REQUIRED WORK. For this exercise, reproduce the entries below exactly, but only from the line containing "CdHgSTe in R3m, +2%" through the line containing "formation energy: -0.89 eV per atom", both included.
======== TASK MATERIAL
Simulation summary

Ca4AgPd3Zn2 in C2
functional: PBEsol
density of states within about 0.2 eV of the Fermi level: 0.435 states/eV per atom
shear modulus (Hill average): 27.68 GPa
Young's modulus (Hill average): 72.74 GPa
Poisson's ratio (Hill average): 0.314
longitudinal speed of sound in a polycrystal: 4.263 km/s
transverse speed of sound in a polycrystal: 2.220 km/s

CdHgSTe in R3m, +2% (0001) biaxial strain, out-of-plane dimension fixed
functional: PBEsol
energy relative to the unstrained cell: 6.939 meV/atom
mean in-plane stress, positive in tension: 1.918 GPa

Al2TeS4 in C2/m
functional: r2SCAN+D4
formation energy: -0.89 eV per atom

In7GaSb8 in P-4m2, +1.6% uniaxial strain along [110], other dimensions held
functional: PBEsol
energy relative to the unstrained cell: 1.549 meV/atom
uniaxial stress, positive in tension: 0.955 GPa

formula	system	method	remark	quadrupole coupling C_Q of ¹⁷O [MHz]	field-gradient asymmetry η
amorphous InGaZnO₄ (a-InGaZnO₄)	O atom (bonded to 3 In and 1 Zn; 2.75 Å from the defect) at interstitial H (charge -1; as H on metal; nearest metals Zn at 1.8 Å, Ga at 1.8 Å, In at 2.1 Å, In at 2.7 Å and Zn at 3.1 Å)	r²SCAN	such values missed their lab check; a learned potential made the glass; usually not the lowest form at this charge; the sign means little, as η is near 1	-1.69	0.92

Simulation summary

With DFT-r2SCAN, we obtain for CaIrB (Pnma) a density of 7.19 g/cm³, an energy above competing phases of 145 meV/atom, a cohesive energy of 5.64 eV/atom and a states at Fermi level of 0.44 per eV per atom.
Calculations on a (3-1-21)-oriented surface of La3Au4 (R-3) with DFT-r2SCAN yield a surface energy of 0.92 J/m2.
Calculations on HfSeS (P3m1) with r2SCAN+D4 yield a shear modulus of 23 GPa and a Young's modulus of 56 GPa.
Calculations on InGaAl2O6 (Cm) with DFT-HSE06 yield a calculated band gap of 4.60 eV.
Calculations on a (01-12)-oriented surface of BaCoO2 (P3121) with the study of adsorption in HSE06 (starting from r2SCAN's structures) yield an adsorption energy of H by HSE06 of -0.22 eV.
Calculations on a (0001)-oriented surface of Hf3O (R-3c) with r2SCAN+rVV10 yield a work function of 4.38 eV.
Calculations on La2SnSb (R-3m) with DFT-r2SCAN yield a density of 6.07 g/cm³, an energy above competing phases of 128 meV/atom, a cohesive energy of 4.52 eV/atom and a states at Fermi level of 0.72 per eV per atom.
With the study of adsorption in HSE06 (starting from r2SCAN's structures), we obtain for a (110)-oriented surface of MgRu2Si (Fm-3m) an adsorption energy of CO by HSE06 of -2.585 eV.
Calculations on cubic perovskite calcium titanium oxide with DFT-r2SCAN (remark: no self-trapped carrier was found) yield an electron self-trapping energy of 0.00 eV and a self-trapping energy of an electron on a metal or metalloid of 0.00 eV.
With r2SCAN+rVV10, we obtain for In7TiAs8S32 (I-4) a shear modulus of 11 GPa and a Young's modulus of 29 GPa.
With r2SCAN+rVV10, we obtain for a (210)-oriented surface of In3GaBi4 (P-43m) a surface energy of 0.45 J/m2.
With DFT-r2SCAN, we obtain for V_Ni× in FeCo4Ni7 (P4/mmm) a change of the net moment by a vacancy of -0.77 μB.
Calculations on Sc2Al (P63/mmc) with r2SCAN+rVV10 yield an energy of formation of -0.38 eV/atom.
Calculations on a (001)-oriented surface of In3AsS2 (Pmma) with DFT-r2SCAN yield a surface energy of 0.48 J/m2.
Calculations on In32BP31 (P-43m) with DFT-HSE06 yield a calculated band gap of 0.00 eV.
With DFT-r2SCAN, we obtain for Sr3Ta4O12 (Im-3) a density of 7.68 g/cm³, an energy above competing phases of 26 meV/atom, a cohesive energy of 6.98 eV/atom and a states at Fermi level of 0.18 per eV per atom.
Calculations on hcp cadmium metal (P63/mmc) with r2SCAN+rVV10 yield a density of 8.72 g/cm³, a cohesive energy of 1.33 eV/atom and a states at Fermi level of 0.224 per eV per atom. Experiment gives it a density of 8.64 g/cm³ (given as specific gravity) and a cohesive energy of 1.16 eV per atom (sublimation energy).
With r2SCAN+rVV10, we obtain for R-116 (C2/m) a volume of 11.5 Å³/atom.
Calculations on a (01-18)-oriented surface of TmBiTe3 (R3m) with r2SCAN+U+rVV10 yield a surface energy of 0.49 J/m2.
Calculations on K2NiF4-type Ba2ZrO4 with r2SCAN+rVV10 yield a density of 6.07 g/cm³, an energy above competing phases of -8 meV/atom and a cohesive energy of 6.55 eV/atom.
Calculations on Ta6O (C2/m) with DFT-r2SCAN yield a bulk modulus of 231 GPa.
With DFT-r2SCAN, we obtain for CaB2O4 (Pbcn) a net moment of 0.00 μB/atom.
With DFT-r2SCAN, we obtain for the (101) surface of Hf3V2Ga6 (Pmmn) a surface energy of 1.77 J/m2.
Calculations on Zr5Ge4 (P21/c) (spin polarisation off) with DFT-r2SCAN yield a volume of 19.3 Å³/atom.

Simulation summary

1. Ni-Al compound Ni2Al9 in No. 14, Al-site Hg (HgAl) (site 5 of 5), substitution level 1/36: MS1 (remark: doubtful: it includes the strain energy of another functional's geometry) substitution energy 0.55 eV
2. tantalum niobium titanium carbide (TaNb4Ti2C7) in No. 166: HSE density of states within about 0.4 eV of the Fermi level 0.252 states/eV per atom
3. Co-Ni-Cu compound Co2NiCu2 in No. 107, (1 1 0) facet, film thickness 3.5 Å: GGA-PBEsol work function 4.88 eV
4. TiMoAl6 in P4/mmm, neutral N interstitial, 32-atom cell: r²SCAN density of states within about 0.4 eV of the Fermi level 0.285 states/eV per atom
5. bixbyite indium oxide in No. 206, In-site Fe (FeIn) (site 1 of 2), substitution level 1/16: vdW-DF2 net spin moment of the cell 5 μB, largest spin moment on one atom 4.061 μB
6. zinc orthotitanate (Zn2TiO4) in No. 74: mBEEF calculated widest gap near the Fermi level 1.961 eV, calculated gap between filled and empty levels 1.961 eV [experiment: Zn2TiO4 (cubic inverse spinel, Fd-3m): optical gap 3.56 eV (direct Tauc plot, phase assigned within multiphase powder, diffuse reflectance Tauc plot)]
7. Ta-W compound Ta3W5 in No. 229, neutral W monovacancy (VW) (next to 6 Ta and 2 W), 32-atom simulation cell: GGA-PBEsol density of states within about 0.4 eV of the Fermi level 0.628 states/eV per atom
8. titanium chromium arsenide (TiCrAs) in No. 189, neutral As-on-Ti antisite defect (AsTi), 27-atom simulation cell, with respect to the elemental phases: SOGGA (remark: doubtful: it includes the strain energy of another functional's geometry) formation energy 3.35 eV
9. Mn2SnS4 in Cmmm, Br substituting for S (5-fold site), 1 in 16: BLYP (remark: doubtful) net spin moment of the cell 0.000 μB, largest spin moment on one atom 4.314 μB
10. Ba-Sr-Zn-Sn compound BaSrZn2Sn2 in No. 164: r²SCAN formation energy -0.63 eV per atom
11. hexagonal YGaO3 in P63cm, S substituting for O (site 3 of 4), 1 in 18: HSE (remark: doubtful) substitution energy 3.46 eV
12. Ba-Pt-Pd compound Ba4PtPd2 in No. 122, neutral Pd monovacancy (VPd), 28-atom simulation cell: GGA-PBEsol density of states within about 0.4 eV of the Fermi level 0.560 states/eV per atom
13. Ga2In2S3Se3 (1 0 0) surface in No. 5, film thickness 9.5 Å: GGA-PBEsol calculated band gap 0.78 eV
14. full-Heusler SnCo2Mn, Co-site Rh (RhCo), substitution level 1/16: r²SCAN substitution energy -0.86 eV
15. MnTiF6 in Fm-3m, (001) surface, 4.0 Å film: HISS (remark: doubtful: it includes the strain energy of another functional's geometry) surface energy 0.36 J/m²
16. Ag-Cu compound Ag3Cu4 in No. 8: r²SCAN volume 14.0 Å³ per atom
17. Ag2SnS2Se in Cmc21, (100) surface, 12.2 Å film: DFT-LDA electron affinity 4.72 eV
18. Nb2AsP in C2, Ta substituting for Nb (site 5 of 5), 1 in 16: optB86b-vdW (remark: doubtful: it includes the strain energy of another functional's geometry) substitution energy 0.22 eV
19. CaPd4Al6 in P-6m2, Pt substituting for Pd (9-fold site), 1 in 12: mBEEF density of states within about 0.4 eV of the Fermi level 0.337 states/eV per atom
20. La-Pd-Al compound La2PdAl6 in No. 164, (10-10) facet, film thickness 5.2 Å: r2SCAN+SOC work function 2.60 eV
21. Al6P5Sb in P3m1: r²SCAN formation energy -0.61 eV per atom
22. barium gold phosphide (Ba2AuP) in No. 225, (1 1 0) facet, film thickness 13.8 Å: HSE mean distance to the nearest neighbour 3.330 Å, distance between the film's outermost nuclei 11.36 Å, shortest distance between two atoms 3.247 Å
23. La4Br5Cl in No. 12, neutral Br monovacancy (VBr) (site 2 of 3), 30-atom simulation cell: GGA-PBEsol density of states within about 0.4 eV of the Fermi level 0.612 states/eV per atom
24. Ba-Bi compound BaBi3 in No. 221: r²SCAN volume 34.1 Å³ per atom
================
PROBLEM SOLUTION.
CdHgSTe in R3m, +2% (0001) biaxial strain, out-of-plane dimension fixed
functional: PBEsol
energy relative to the unstrained cell: 6.939 meV/atom
mean in-plane stress, positive in tension: 1.918 GPa

Al2TeS4 in C2/m
functional: r2SCAN+D4
formation energy: -0.89 eV per atom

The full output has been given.